**Your task**
Starting at the top of the entries below, set down each line exactly as written, and stop after the line containing "At the approximate PBE0".
(Records supplied)
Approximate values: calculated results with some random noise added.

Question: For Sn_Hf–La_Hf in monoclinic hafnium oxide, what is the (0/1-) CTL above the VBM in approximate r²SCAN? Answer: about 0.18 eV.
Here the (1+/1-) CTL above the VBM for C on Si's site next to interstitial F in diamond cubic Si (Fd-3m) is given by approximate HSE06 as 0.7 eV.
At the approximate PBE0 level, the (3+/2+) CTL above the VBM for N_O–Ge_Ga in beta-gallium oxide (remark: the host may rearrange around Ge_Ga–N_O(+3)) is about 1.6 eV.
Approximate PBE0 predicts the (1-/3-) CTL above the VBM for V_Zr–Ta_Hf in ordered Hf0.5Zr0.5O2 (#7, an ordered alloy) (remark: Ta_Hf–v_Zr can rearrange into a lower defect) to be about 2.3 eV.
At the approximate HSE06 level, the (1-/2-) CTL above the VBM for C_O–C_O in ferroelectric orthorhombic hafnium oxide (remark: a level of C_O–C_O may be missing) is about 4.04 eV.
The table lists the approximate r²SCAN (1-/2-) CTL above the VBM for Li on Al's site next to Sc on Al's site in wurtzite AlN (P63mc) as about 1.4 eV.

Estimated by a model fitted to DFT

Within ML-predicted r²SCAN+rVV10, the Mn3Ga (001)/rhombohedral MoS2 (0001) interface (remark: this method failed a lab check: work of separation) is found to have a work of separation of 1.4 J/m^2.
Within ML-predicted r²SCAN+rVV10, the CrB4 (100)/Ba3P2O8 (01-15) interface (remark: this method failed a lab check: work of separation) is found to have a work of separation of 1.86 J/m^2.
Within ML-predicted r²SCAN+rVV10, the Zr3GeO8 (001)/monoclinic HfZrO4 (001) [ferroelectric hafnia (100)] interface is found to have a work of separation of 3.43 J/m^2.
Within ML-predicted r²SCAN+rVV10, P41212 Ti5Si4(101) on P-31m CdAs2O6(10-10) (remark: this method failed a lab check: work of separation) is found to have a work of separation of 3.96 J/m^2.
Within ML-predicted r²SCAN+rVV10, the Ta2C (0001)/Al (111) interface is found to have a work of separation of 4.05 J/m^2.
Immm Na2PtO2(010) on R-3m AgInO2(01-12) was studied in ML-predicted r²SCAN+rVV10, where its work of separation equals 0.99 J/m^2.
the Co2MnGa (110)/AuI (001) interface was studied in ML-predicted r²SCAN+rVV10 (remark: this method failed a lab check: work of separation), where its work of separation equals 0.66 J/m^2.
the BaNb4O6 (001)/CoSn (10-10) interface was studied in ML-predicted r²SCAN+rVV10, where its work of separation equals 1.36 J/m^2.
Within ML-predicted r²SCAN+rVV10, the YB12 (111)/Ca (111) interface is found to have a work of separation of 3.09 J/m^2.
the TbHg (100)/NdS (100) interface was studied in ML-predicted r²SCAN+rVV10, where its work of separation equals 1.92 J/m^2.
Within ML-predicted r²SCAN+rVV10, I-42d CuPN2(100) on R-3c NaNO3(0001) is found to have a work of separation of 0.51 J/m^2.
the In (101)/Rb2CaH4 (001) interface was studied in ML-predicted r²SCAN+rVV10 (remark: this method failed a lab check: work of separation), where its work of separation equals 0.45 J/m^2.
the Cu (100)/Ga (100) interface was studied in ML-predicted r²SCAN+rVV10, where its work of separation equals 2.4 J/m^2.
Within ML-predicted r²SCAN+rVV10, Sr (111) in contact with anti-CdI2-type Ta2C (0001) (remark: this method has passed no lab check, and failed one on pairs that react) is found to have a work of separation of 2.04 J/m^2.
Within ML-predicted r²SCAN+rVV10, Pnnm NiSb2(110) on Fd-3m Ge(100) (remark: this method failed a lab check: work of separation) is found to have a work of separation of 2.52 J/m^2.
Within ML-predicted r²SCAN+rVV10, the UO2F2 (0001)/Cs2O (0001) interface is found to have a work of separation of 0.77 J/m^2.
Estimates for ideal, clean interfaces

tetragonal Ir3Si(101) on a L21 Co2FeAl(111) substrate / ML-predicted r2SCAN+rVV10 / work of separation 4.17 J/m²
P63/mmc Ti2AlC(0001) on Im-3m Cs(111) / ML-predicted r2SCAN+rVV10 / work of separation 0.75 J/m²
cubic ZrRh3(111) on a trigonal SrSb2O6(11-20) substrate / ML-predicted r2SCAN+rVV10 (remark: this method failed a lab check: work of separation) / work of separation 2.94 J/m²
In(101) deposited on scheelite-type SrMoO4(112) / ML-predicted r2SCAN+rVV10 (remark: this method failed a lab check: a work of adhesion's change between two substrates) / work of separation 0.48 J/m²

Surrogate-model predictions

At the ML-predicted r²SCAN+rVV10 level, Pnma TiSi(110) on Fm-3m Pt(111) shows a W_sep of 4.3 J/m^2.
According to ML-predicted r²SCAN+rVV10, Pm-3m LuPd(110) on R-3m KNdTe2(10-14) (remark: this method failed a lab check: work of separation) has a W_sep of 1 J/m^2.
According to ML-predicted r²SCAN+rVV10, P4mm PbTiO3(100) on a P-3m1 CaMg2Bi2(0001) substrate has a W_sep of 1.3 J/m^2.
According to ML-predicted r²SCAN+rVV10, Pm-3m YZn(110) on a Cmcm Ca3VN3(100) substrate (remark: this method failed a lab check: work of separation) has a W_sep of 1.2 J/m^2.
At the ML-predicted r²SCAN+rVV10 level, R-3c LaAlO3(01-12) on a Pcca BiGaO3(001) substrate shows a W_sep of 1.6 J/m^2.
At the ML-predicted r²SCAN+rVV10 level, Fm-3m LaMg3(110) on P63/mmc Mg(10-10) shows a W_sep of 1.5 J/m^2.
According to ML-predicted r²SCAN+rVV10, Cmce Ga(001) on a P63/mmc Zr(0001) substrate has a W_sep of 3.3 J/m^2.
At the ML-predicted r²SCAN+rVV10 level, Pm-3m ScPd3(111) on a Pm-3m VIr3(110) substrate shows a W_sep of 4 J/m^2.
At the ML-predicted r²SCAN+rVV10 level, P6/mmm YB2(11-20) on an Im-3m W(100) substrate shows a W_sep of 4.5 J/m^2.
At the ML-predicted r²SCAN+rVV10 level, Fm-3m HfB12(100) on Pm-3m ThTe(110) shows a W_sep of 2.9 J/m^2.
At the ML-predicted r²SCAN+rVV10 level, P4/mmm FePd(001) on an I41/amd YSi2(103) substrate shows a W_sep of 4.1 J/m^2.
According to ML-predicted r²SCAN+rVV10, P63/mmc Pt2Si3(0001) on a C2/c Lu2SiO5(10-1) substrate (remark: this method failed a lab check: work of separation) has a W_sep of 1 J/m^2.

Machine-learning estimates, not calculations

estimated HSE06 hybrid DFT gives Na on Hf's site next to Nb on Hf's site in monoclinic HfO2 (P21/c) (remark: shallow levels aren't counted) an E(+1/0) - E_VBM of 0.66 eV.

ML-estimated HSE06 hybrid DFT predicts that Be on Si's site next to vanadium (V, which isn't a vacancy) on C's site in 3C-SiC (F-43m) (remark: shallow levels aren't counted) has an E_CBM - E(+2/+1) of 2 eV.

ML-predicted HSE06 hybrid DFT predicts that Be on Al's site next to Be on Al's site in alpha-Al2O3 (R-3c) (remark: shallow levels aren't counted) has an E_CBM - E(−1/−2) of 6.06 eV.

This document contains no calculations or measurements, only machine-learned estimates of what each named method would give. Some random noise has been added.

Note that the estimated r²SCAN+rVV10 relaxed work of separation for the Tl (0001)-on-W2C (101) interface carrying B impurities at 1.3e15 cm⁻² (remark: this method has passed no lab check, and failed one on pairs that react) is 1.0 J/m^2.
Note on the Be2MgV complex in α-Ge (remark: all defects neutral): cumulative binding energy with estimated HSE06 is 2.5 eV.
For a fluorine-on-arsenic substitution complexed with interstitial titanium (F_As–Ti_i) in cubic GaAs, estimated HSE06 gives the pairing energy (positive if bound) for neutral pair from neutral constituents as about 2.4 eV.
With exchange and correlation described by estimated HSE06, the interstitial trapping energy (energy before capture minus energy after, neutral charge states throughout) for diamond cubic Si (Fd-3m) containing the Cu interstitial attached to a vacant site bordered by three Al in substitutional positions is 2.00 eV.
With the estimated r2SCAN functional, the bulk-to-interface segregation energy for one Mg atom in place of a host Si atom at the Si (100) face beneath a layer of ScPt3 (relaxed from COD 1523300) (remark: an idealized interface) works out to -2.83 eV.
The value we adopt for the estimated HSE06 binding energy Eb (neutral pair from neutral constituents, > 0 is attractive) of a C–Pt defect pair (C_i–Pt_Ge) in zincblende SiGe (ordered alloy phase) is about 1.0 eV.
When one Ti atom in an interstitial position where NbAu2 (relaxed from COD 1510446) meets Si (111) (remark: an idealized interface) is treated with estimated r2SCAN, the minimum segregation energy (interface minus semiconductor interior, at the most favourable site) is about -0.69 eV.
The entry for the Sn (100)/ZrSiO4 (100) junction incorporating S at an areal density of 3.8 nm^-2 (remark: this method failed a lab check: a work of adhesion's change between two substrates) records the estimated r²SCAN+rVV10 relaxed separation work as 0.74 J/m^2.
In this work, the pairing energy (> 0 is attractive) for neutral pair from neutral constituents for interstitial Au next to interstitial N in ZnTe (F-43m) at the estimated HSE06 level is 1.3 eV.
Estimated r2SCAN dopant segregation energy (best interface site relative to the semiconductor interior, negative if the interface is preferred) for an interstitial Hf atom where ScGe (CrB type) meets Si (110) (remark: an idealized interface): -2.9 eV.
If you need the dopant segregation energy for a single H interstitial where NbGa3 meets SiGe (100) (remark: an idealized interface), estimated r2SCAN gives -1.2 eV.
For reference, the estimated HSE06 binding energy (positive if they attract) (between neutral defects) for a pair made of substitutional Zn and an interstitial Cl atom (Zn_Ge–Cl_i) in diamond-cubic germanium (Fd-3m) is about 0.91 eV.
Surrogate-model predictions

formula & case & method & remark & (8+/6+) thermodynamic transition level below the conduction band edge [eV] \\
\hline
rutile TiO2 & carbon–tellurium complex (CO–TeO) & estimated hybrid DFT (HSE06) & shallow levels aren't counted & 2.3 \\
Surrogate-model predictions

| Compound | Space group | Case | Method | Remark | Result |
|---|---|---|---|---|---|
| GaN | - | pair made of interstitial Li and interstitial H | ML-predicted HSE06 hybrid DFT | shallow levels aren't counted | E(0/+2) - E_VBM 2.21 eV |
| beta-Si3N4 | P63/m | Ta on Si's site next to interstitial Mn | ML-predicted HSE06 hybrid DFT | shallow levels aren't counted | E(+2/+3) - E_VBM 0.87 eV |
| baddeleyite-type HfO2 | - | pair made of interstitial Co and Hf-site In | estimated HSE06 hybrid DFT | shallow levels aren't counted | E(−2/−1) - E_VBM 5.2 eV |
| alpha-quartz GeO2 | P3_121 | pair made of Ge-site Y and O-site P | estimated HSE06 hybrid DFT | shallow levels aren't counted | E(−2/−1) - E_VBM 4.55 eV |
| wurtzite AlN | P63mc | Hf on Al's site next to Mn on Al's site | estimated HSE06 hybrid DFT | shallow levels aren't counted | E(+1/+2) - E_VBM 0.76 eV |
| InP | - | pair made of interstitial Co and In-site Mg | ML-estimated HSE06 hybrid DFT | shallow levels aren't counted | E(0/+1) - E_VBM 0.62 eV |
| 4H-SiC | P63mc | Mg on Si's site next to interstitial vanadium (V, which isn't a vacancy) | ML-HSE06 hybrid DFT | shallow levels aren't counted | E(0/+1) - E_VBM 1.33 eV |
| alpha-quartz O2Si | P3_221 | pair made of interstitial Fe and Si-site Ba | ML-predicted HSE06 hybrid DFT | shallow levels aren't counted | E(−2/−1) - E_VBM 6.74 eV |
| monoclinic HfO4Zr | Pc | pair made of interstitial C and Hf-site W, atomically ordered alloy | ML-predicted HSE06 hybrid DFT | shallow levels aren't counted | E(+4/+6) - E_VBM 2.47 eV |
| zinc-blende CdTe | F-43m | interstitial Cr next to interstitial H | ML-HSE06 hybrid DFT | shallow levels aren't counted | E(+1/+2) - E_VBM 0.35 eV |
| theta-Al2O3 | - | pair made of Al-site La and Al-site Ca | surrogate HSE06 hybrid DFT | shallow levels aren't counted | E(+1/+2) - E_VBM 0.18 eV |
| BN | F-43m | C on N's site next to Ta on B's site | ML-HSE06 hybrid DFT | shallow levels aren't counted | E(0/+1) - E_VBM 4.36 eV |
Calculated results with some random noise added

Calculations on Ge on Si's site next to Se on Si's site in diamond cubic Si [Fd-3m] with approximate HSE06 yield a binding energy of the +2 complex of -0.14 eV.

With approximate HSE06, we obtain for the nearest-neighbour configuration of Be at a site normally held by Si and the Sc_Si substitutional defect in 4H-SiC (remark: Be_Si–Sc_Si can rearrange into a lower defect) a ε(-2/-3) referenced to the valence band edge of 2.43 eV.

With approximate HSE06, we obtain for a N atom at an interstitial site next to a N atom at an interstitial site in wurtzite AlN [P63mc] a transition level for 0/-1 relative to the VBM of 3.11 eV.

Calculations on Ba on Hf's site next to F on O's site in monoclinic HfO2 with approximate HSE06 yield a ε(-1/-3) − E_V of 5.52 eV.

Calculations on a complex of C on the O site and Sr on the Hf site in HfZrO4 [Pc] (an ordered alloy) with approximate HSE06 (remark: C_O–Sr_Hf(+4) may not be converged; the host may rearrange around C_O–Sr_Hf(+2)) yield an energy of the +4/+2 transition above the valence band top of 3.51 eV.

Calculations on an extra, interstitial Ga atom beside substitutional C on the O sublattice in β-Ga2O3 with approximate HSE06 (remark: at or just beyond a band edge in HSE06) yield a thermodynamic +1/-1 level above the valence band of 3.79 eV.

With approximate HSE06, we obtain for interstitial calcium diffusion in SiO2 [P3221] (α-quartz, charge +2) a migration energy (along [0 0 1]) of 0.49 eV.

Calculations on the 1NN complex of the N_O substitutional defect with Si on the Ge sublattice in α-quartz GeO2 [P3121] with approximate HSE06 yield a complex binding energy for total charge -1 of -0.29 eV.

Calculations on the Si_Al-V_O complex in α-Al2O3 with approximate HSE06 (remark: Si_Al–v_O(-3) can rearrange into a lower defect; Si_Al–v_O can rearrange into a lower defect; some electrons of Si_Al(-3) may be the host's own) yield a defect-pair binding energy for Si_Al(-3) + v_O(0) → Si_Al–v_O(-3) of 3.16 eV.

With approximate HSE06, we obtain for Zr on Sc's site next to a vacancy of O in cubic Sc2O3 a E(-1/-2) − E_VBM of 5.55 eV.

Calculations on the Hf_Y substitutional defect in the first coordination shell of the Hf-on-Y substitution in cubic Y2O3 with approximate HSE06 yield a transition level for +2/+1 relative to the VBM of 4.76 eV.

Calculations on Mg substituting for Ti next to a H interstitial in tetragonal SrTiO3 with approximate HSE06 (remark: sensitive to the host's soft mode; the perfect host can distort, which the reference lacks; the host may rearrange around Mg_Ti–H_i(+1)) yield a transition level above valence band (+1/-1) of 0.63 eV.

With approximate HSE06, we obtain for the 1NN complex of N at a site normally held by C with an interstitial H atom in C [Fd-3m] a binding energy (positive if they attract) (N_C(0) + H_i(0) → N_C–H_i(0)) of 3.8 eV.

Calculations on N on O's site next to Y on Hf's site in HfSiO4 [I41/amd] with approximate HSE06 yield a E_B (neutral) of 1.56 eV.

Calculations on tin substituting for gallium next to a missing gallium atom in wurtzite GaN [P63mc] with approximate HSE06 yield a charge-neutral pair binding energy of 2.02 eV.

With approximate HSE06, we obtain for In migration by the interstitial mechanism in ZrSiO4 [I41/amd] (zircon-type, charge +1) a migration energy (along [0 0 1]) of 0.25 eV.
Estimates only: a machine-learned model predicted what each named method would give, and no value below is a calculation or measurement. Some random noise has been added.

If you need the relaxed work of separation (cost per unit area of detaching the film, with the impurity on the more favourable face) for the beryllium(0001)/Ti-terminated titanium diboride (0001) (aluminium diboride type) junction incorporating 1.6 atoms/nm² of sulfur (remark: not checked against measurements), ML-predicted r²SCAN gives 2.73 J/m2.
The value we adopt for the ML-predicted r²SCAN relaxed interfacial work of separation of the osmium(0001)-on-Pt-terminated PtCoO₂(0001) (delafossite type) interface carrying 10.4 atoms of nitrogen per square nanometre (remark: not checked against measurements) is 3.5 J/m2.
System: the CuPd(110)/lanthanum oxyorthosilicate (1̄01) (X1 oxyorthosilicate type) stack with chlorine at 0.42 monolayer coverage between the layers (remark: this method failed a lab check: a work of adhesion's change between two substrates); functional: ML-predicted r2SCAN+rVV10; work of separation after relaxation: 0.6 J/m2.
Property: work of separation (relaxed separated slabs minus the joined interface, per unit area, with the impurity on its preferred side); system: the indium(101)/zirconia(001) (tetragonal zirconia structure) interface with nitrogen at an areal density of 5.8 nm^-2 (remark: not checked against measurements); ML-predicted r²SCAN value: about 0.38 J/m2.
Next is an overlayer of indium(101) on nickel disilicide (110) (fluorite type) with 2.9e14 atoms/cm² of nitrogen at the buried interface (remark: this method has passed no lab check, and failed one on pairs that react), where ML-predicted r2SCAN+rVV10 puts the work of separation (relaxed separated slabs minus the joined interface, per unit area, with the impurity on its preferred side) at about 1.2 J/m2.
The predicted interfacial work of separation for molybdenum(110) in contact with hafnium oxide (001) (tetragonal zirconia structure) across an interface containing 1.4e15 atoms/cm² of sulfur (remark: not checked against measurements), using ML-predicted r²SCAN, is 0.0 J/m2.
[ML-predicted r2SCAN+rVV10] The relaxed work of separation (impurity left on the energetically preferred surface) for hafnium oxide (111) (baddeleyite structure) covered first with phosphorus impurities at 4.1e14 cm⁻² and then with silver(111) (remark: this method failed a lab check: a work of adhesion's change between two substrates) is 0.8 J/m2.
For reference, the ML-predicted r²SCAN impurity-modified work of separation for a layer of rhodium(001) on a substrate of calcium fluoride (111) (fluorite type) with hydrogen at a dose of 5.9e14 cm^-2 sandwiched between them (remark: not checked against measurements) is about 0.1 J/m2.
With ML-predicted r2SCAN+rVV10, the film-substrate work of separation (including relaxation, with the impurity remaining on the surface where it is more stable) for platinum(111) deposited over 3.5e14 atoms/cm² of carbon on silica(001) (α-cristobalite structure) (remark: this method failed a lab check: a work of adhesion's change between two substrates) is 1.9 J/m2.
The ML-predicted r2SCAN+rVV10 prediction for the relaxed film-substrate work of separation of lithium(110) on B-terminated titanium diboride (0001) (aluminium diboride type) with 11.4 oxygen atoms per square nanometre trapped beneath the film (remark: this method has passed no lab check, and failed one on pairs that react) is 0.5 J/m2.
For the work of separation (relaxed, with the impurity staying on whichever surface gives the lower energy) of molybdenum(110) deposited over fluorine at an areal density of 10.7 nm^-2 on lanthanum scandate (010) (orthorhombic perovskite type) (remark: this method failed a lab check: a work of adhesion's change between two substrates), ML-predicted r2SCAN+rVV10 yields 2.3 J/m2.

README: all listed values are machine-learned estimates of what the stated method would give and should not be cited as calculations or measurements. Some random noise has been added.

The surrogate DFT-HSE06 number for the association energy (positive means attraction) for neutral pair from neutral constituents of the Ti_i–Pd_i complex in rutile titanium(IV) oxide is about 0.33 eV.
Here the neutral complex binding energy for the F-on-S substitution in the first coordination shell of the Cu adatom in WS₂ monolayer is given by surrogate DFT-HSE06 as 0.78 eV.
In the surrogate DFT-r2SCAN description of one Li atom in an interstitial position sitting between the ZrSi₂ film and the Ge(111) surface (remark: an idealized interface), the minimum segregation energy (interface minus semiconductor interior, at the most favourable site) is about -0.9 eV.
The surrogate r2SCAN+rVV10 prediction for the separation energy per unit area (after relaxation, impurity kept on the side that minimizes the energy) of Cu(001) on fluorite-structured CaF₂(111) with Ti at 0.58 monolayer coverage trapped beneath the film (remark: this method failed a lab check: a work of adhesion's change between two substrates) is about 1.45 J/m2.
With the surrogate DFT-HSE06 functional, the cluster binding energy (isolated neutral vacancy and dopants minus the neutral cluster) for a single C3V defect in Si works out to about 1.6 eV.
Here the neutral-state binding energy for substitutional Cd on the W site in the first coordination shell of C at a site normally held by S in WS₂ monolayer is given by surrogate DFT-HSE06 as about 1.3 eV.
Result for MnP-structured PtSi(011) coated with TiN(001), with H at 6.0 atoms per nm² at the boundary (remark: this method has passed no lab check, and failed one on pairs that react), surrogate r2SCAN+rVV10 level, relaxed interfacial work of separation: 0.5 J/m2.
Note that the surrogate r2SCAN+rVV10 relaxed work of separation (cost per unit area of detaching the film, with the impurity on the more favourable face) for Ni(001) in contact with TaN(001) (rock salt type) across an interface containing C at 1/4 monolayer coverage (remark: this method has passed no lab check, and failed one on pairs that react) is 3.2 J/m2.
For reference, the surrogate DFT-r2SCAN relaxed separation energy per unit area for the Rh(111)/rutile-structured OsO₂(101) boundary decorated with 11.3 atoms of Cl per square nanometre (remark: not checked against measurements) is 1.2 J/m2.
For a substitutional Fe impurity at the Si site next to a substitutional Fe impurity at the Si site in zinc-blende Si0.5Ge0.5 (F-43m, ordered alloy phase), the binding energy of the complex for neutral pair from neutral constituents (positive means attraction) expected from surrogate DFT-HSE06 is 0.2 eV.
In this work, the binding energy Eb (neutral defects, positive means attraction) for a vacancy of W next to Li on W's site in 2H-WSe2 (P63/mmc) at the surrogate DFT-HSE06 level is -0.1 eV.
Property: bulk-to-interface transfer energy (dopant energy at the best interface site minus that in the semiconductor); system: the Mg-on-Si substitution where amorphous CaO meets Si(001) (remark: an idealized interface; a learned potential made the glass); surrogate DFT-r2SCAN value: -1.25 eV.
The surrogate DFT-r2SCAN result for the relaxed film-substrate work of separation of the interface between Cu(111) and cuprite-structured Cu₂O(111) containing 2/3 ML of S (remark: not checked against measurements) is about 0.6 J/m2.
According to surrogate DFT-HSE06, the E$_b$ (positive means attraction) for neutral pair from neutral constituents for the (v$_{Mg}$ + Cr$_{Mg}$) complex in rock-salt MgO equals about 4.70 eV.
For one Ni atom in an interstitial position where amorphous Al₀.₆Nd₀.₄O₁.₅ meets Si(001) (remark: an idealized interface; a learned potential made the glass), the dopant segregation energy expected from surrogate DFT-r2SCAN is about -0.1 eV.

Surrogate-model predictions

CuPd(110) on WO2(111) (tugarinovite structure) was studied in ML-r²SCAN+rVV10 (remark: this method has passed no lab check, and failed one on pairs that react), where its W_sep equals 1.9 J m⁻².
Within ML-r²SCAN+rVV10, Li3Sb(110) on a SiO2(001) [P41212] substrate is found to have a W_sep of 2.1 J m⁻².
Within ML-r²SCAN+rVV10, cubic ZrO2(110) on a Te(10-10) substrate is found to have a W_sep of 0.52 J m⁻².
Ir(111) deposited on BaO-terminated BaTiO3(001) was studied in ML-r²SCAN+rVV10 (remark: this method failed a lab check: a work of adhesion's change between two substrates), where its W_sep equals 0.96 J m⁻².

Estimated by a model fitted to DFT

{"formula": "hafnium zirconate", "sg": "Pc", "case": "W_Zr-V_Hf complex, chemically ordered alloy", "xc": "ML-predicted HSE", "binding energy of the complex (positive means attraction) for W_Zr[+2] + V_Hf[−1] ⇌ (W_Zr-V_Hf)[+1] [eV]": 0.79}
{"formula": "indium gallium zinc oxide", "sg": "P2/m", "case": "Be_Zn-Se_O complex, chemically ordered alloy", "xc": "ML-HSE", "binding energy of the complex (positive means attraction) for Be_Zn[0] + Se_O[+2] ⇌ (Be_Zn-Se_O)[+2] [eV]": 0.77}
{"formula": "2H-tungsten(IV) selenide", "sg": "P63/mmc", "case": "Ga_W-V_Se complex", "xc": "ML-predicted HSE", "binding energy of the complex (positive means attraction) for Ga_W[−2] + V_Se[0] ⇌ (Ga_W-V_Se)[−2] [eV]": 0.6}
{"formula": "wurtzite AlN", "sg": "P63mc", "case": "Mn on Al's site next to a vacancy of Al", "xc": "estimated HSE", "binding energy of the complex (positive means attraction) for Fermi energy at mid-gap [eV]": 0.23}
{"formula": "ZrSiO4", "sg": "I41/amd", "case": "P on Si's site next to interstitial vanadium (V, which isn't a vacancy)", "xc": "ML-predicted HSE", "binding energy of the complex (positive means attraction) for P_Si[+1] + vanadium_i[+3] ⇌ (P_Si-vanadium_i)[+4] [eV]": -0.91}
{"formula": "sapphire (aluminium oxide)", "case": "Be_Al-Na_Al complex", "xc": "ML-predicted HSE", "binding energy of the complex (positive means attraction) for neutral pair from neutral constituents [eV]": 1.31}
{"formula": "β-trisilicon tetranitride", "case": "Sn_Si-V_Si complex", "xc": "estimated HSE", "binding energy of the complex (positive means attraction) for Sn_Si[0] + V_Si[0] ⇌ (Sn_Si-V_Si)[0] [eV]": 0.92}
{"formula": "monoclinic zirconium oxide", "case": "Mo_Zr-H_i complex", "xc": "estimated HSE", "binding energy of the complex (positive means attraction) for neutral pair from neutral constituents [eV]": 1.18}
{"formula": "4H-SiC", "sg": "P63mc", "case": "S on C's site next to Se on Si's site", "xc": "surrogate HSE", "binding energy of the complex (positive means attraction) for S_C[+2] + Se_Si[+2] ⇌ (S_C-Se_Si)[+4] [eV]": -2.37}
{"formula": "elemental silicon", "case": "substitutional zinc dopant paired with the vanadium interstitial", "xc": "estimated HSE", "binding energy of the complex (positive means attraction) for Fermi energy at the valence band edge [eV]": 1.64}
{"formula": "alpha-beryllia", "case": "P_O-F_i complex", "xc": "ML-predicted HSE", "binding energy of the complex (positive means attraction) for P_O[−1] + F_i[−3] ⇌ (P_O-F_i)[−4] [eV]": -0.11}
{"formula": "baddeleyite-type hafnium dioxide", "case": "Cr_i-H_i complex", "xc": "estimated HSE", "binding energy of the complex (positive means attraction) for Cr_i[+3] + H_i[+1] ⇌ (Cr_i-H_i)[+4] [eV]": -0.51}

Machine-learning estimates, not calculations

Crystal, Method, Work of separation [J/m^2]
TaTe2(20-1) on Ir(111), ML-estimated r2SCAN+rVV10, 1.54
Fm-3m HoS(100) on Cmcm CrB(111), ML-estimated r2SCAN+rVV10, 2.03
(End Records supplied)
**Output of the task**
Approximate values: calculated results with some random noise added.

Question: For Sn_Hf–La_Hf in monoclinic hafnium oxide, what is the (0/1-) CTL above the VBM in approximate r²SCAN? Answer: about 0.18 eV.
Here the (1+/1-) CTL above the VBM for C on Si's site next to interstitial F in diamond cubic Si (Fd-3m) is given by approximate HSE06 as 0.7 eV.
At the approximate PBE0 level, the (3+/2+) CTL above the VBM for N_O–Ge_Ga in beta-gallium oxide (remark: the host may rearrange around Ge_Ga–N_O(+3)) is about 1.6 eV.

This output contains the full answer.